_Task instructions_: What lines in the records include the string "intact"? Return each one.
** Excerpted records follows **
SiMe2(NMe2)2 adsorbed on bare Co(0001) (coverage 1.19 × 10¹⁴ cm⁻², molecular state) was studied in r²SCAN+rVV10, where its shortest N(adsorbate)-Co(surface) bond length equals 2.25 Å, its largest Si-N bond length change upon adsorption equals 0.063 Å, its largest C-N bond length change upon adsorption equals 0.038 Å and its largest Si-C bond length change upon adsorption equals -0.016 Å.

[r2SCAN+rVV10] gaseous (tert-butyl)arsine (AsH2(tBu)), As atom (bonded to 2 H and C), isolated molecule: bond length As-H = 1.52 Å, bond length As-C = 2.01 Å
[r2SCAN+rVV10] bare NiAl(110), As atom (in AsH; bonded to H, and to 2 Ni and 2 Al of the surface) of reacted AsH3 (split into AsH (on Al and Ni) and 2 × H (on Ni)), coverage 1.08 per nm² (remark: other products may be lower): bond length As-H = 1.51 Å, bond length As-Ni (to the surface) = 2.32 Å, bond length As-Al (to the surface) = 2.49 Å, height above the adsorbate-free surface's top heavy atom = 1.4 Å
[r2SCAN+rVV10] bare CoSi2(111), ending in a Si-Co-Si trilayer, As atom (bonded to 3 H, and to Co of the surface) of intact adsorbed AsH3, coverage 0.91 per nm²: bond length As-H = 1.51 Å, bond length As-Co (to the surface) = 2.29 Å, height above the adsorbate-free surface's top heavy atom = 1.9 Å
[r2SCAN+rVV10] bare NiSi (010) substrate (Pnma axes, b < a, c), As atom (bonded to 3 H, and to Ni of the surface) of intact adsorbed AsH3, coverage 0.89 per nm² (remark: the thin slab distorts; the surface is metastable, as it has a lower form; at best metastable, as a reacted form is lower): bond length As-H = 1.51 Å, bond length As-Ni (to the surface) = 2.33 Å, height above the adsorbate-free surface's top heavy atom = 2.4 Å
[r2SCAN+rVV10] (110) surface of molybdenum with a 2×1 superstructure of oxygen in threefold hollows at half-monolayer coverage, As atom (in AsH; bonded to H, and to 3 Mo of the surface) of reacted AsH3 (split into AsH (on Mo) and 2 × H (on Mo)), coverage 0.89 per nm² (remark: other products may be lower): bond length As-H = 1.56 Å, shortest bond length As-Mo (to the surface) = 2.52 Å, longest bond length As-Mo (to the surface) = 2.79 Å, height above the adsorbate-free surface's top heavy atom = 1.0 Å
** End of Excerpted records **
_Written response_:
[r2SCAN+rVV10] bare CoSi2(111), ending in a Si-Co-Si trilayer, As atom (bonded to 3 H, and to Co of the surface) of intact adsorbed AsH3, coverage 0.91 per nm²: bond length As-H = 1.51 Å, bond length As-Co (to the surface) = 2.29 Å, height above the adsorbate-free surface's top heavy atom = 1.9 Å
[r2SCAN+rVV10] bare NiSi (010) substrate (Pnma axes, b < a, c), As atom (bonded to 3 H, and to Ni of the surface) of intact adsorbed AsH3, coverage 0.89 per nm² (remark: the thin slab distorts; the surface is metastable, as it has a lower form; at best metastable, as a reacted form is lower): bond length As-H = 1.51 Å, bond length As-Ni (to the surface) = 2.33 Å, height above the adsorbate-free surface's top heavy atom = 2.4 Å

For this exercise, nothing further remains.